* [EXERCISE GOAL]: Transcribe the records below exactly.

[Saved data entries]

First-principles data

A (11-20)-oriented surface of TaP (P-6m2) (slab thickness = 6.6 Å) was studied in r2SCAN (remark: doubtful), where its DOS near E_F (about ±0.2 eV) equals 0.391 states/eV per atom.
Within PBEsol, a (101)-oriented surface of CuO (P42/mmc) (slab thickness = 5.1 Å) is found to have a DOS near E_F (about ±0.2 eV) of 0.651 states/eV per atom.
Within PBE, a (001) film of LaSe (about 9 Å thick) is found to have a DOS near E_F (about ±0.2 eV) of 0.488 states/eV per atom.
Within MS2, a thin film exposing the (111) face of Sc (around 8 angstroms thick, outermost scandium swapped out for zirconium) is found to have a DOS near E_F (about ±0.2 eV) of 2.468 states/eV per atom.
The (11-20) surface of Sr2Ag2AsPb (P-6m2) (9.4 Å film) was studied in revPBE+D3(BJ), where its DOS near E_F (about ±0.2 eV) equals 0.675 states/eV per atom.
A (110)-oriented surface of Al3CoTi2 (P4mm) (slab thickness = 6.1 Å) was studied in r2SCAN, where its DOS near E_F (about ±0.2 eV) equals 0.961 states/eV per atom.
Within PBE, the (100) surface of SrPd2As2 (P4/nmm) (6.7 Å film) is found to have a DOS near E_F (about ±0.2 eV) of 0.741 states/eV per atom.
ordered GaTe0.5Se0.5 (Cm) was studied in LDA, where its DOS near E_F (about ±0.2 eV) equals 0.019 states/eV per atom.
A thin film exposing the (111) face of Au3Pd (thickness: approx. 9 Å) was studied in PBEsol (remark: doubtful), where its DOS near E_F (about ±0.2 eV) equals 0.402 states/eV per atom.
A (100)-oriented surface of PdIrGe (P4/nmm) (slab thickness = 7.7 Å) was studied in PBEsol, where its DOS near E_F (about ±0.2 eV) equals 0.713 states/eV per atom.
A (101)-oriented surface of Pb2Rh (I4/mcm) (slab thickness = 8.8 Å) was studied in PBE, where its DOS near E_F (about ±0.2 eV) equals 0.573 states/eV per atom.
A (100)-oriented surface of NiCoSi4 (C2/m) (slab thickness = 6.2 Å) was studied in PBE (remark: doubtful), where its DOS near E_F (about ±0.2 eV) equals 0.227 states/eV per atom.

* [RESULT OF THE TASK]:
First-principles data

A (11-20)-oriented surface of TaP (P-6m2) (slab thickness = 6.6 Å) was studied in r2SCAN (remark: doubtful), where its DOS near E_F (about ±0.2 eV) equals 0.391 states/eV per atom.
Within PBEsol, a (101)-oriented surface of CuO (P42/mmc) (slab thickness = 5.1 Å) is found to have a DOS near E_F (about ±0.2 eV) of 0.651 states/eV per atom.
Within PBE, a (001) film of LaSe (about 9 Å thick) is found to have a DOS near E_F (about ±0.2 eV) of 0.488 states/eV per atom.
Within MS2, a thin film exposing the (111) face of Sc (around 8 angstroms thick, outermost scandium swapped out for zirconium) is found to have a DOS near E_F (about ±0.2 eV) of 2.468 states/eV per atom.
The (11-20) surface of Sr2Ag2AsPb (P-6m2) (9.4 Å film) was studied in revPBE+D3(BJ), where its DOS near E_F (about ±0.2 eV) equals 0.675 states/eV per atom.
A (110)-oriented surface of Al3CoTi2 (P4mm) (slab thickness = 6.1 Å) was studied in r2SCAN, where its DOS near E_F (about ±0.2 eV) equals 0.961 states/eV per atom.
Within PBE, the (100) surface of SrPd2As2 (P4/nmm) (6.7 Å film) is found to have a DOS near E_F (about ±0.2 eV) of 0.741 states/eV per atom.
ordered GaTe0.5Se0.5 (Cm) was studied in LDA, where its DOS near E_F (about ±0.2 eV) equals 0.019 states/eV per atom.
A thin film exposing the (111) face of Au3Pd (thickness: approx. 9 Å) was studied in PBEsol (remark: doubtful), where its DOS near E_F (about ±0.2 eV) equals 0.402 states/eV per atom.
A (100)-oriented surface of PdIrGe (P4/nmm) (slab thickness = 7.7 Å) was studied in PBEsol, where its DOS near E_F (about ±0.2 eV) equals 0.713 states/eV per atom.
A (101)-oriented surface of Pb2Rh (I4/mcm) (slab thickness = 8.8 Å) was studied in PBE, where its DOS near E_F (about ±0.2 eV) equals 0.573 states/eV per atom.
A (100)-oriented surface of NiCoSi4 (C2/m) (slab thickness = 6.2 Å) was studied in PBE (remark: doubtful), where its DOS near E_F (about ±0.2 eV) equals 0.227 states/eV per atom.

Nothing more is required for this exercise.